- Exercise objective:
Lines in the listing below that contain the string "Unless" are to be found and copied.

-------- Dataset

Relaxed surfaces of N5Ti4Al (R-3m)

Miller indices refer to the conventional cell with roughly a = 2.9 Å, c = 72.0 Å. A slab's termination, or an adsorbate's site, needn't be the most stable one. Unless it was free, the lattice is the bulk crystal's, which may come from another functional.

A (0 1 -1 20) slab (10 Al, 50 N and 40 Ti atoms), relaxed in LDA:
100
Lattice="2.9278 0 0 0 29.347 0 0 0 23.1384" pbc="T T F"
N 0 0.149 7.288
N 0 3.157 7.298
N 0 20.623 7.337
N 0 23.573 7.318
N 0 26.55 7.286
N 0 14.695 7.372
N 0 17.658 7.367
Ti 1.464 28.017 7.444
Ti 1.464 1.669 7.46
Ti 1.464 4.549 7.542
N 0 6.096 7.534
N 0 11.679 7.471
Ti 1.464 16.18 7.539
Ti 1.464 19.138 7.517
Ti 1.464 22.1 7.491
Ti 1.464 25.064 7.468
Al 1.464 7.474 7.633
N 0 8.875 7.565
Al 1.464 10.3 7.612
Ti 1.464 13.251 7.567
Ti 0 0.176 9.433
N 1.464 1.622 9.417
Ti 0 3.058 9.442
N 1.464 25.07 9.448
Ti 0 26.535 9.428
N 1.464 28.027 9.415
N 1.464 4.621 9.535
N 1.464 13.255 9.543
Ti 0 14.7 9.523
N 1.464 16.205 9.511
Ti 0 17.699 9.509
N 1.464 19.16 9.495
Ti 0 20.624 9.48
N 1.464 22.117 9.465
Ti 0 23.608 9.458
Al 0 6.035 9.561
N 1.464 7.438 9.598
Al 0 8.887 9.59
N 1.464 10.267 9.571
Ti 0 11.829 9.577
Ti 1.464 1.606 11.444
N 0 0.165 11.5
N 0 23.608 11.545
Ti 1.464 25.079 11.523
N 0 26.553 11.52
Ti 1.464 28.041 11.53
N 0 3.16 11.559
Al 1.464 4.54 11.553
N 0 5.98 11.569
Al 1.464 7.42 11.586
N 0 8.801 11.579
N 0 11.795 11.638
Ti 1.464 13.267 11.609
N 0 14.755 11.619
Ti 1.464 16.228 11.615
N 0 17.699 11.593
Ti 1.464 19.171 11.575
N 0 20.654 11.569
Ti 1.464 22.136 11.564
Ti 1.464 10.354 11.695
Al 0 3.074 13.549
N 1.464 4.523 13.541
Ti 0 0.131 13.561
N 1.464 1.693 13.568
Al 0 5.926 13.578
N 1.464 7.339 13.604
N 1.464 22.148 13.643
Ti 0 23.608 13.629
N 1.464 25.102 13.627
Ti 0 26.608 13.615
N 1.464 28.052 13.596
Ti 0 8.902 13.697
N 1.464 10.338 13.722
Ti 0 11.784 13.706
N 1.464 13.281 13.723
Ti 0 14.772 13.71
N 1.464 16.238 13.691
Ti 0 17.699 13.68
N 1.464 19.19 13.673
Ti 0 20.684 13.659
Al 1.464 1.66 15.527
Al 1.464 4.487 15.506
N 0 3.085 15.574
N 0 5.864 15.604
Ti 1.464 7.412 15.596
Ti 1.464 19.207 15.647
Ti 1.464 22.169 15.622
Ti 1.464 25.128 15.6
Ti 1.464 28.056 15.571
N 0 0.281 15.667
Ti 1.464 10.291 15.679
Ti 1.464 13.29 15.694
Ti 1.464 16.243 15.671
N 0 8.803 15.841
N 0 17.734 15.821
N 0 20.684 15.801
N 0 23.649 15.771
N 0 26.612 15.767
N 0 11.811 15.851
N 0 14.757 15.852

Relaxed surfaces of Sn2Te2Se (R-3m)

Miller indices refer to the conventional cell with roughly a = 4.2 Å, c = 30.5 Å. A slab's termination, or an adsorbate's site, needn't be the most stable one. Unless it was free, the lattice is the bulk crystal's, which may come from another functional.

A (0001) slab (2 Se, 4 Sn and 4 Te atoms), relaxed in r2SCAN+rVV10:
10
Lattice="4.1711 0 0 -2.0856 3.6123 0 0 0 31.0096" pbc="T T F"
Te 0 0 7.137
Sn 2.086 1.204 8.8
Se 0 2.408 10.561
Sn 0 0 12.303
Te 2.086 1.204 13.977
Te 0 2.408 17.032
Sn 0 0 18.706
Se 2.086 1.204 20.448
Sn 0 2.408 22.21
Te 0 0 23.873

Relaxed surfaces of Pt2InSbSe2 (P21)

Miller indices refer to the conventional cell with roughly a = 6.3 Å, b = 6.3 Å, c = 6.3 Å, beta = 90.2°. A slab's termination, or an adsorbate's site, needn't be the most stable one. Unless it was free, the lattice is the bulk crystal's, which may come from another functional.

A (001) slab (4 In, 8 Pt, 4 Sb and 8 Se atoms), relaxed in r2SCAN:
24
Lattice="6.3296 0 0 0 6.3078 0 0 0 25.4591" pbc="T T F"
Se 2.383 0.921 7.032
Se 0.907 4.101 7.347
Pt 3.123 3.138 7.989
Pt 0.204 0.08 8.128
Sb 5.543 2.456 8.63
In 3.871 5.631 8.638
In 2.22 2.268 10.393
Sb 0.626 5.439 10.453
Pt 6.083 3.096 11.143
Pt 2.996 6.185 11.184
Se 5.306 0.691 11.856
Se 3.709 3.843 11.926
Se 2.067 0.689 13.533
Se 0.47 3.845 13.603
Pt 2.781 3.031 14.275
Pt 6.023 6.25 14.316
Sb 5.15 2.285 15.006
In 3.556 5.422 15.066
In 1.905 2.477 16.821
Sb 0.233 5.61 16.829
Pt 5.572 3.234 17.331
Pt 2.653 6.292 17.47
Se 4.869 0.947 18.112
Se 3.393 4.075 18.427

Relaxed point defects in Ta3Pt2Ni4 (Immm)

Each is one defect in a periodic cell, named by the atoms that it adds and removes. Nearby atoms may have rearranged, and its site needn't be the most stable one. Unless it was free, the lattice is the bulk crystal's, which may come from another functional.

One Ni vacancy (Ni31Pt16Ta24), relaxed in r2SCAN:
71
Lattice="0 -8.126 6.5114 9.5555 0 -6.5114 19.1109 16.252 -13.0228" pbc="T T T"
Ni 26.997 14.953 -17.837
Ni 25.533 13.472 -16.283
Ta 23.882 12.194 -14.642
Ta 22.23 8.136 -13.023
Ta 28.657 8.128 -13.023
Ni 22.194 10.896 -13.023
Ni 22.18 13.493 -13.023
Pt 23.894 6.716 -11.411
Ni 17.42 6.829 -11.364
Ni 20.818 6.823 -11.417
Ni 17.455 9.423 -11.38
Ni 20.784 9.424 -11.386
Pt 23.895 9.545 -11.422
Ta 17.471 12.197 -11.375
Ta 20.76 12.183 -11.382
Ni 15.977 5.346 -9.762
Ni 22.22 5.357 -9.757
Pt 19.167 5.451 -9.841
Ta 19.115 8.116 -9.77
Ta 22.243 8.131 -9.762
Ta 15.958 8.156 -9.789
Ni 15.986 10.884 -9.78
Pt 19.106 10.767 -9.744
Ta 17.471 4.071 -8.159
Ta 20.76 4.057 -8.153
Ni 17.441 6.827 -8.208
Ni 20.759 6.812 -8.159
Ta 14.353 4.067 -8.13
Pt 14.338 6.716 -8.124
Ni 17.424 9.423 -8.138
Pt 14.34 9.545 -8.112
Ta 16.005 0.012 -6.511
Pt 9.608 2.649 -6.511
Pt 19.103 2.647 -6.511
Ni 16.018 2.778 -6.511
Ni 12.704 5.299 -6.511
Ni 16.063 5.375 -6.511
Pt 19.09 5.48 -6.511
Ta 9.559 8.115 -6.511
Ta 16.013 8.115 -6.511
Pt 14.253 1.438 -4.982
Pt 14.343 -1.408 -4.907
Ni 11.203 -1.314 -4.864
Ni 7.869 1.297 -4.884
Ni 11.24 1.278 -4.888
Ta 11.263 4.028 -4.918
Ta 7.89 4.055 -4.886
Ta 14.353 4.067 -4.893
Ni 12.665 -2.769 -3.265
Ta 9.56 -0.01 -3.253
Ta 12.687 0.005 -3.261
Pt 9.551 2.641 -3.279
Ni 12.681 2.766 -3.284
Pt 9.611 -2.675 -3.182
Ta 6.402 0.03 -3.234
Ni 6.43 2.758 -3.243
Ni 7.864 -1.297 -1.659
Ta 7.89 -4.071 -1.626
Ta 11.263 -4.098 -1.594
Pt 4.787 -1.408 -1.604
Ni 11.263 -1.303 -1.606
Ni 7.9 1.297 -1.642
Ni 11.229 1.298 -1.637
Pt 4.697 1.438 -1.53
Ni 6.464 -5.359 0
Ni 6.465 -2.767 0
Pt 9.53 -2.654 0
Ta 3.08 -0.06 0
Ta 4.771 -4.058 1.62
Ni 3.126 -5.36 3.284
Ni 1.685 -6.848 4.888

----------------

- Your solution:
Miller indices refer to the conventional cell with roughly a = 2.9 Å, c = 72.0 Å. A slab's termination, or an adsorbate's site, needn't be the most stable one. Unless it was free, the lattice is the bulk crystal's, which may come from another functional.
Miller indices refer to the conventional cell with roughly a = 4.2 Å, c = 30.5 Å. A slab's termination, or an adsorbate's site, needn't be the most stable one. Unless it was free, the lattice is the bulk crystal's, which may come from another functional.
Miller indices refer to the conventional cell with roughly a = 6.3 Å, b = 6.3 Å, c = 6.3 Å, beta = 90.2°. A slab's termination, or an adsorbate's site, needn't be the most stable one. Unless it was free, the lattice is the bulk crystal's, which may come from another functional.
Each is one defect in a periodic cell, named by the atoms that it adds and removes. Nearby atoms may have rearranged, and its site needn't be the most stable one. Unless it was free, the lattice is the bulk crystal's, which may come from another functional.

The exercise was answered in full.